→ **What you should do**
Only lines holding "polarisation" are needed; copy each of them from the data below.

→ **Saved entries**
━━━━━━
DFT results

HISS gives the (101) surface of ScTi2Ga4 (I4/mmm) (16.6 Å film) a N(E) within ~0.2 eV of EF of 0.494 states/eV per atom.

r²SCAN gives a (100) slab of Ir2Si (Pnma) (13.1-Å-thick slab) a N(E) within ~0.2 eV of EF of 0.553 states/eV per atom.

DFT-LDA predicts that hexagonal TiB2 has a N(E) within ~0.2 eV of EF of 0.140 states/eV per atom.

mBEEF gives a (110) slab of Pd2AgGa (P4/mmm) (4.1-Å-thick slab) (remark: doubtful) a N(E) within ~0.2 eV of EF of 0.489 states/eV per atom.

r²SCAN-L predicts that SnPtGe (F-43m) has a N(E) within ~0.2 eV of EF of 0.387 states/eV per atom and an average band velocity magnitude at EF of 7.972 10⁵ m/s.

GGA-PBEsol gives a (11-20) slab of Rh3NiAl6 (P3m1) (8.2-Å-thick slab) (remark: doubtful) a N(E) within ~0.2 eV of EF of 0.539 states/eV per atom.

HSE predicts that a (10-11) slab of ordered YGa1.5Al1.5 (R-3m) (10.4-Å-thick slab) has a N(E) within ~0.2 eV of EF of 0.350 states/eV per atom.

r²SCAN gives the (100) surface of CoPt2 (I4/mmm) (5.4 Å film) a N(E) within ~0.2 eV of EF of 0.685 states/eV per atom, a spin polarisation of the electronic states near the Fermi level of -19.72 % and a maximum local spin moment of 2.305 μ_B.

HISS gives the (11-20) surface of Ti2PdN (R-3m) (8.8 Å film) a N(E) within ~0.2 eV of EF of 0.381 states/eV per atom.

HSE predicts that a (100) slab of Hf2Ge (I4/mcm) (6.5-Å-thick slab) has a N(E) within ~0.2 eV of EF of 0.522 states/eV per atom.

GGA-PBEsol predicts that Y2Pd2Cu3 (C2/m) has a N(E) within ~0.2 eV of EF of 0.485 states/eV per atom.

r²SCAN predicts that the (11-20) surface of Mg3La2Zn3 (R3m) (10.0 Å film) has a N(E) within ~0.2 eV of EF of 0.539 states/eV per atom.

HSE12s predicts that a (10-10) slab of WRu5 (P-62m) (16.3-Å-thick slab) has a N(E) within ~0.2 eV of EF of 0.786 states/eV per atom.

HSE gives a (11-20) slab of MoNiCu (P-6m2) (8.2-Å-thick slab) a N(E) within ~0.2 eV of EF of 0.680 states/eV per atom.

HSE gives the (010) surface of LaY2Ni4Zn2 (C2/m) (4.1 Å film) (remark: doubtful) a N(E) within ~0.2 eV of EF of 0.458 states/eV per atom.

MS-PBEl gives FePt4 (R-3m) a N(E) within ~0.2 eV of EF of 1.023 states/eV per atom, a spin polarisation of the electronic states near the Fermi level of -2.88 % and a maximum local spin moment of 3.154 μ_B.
━━━━━━
→ **Reply to the task**
r²SCAN gives the (100) surface of CoPt2 (I4/mmm) (5.4 Å film) a N(E) within ~0.2 eV of EF of 0.685 states/eV per atom, a spin polarisation of the electronic states near the Fermi level of -19.72 % and a maximum local spin moment of 2.305 μ_B.
MS-PBEl gives FePt4 (R-3m) a N(E) within ~0.2 eV of EF of 1.023 states/eV per atom, a spin polarisation of the electronic states near the Fermi level of -2.88 % and a maximum local spin moment of 3.154 μ_B.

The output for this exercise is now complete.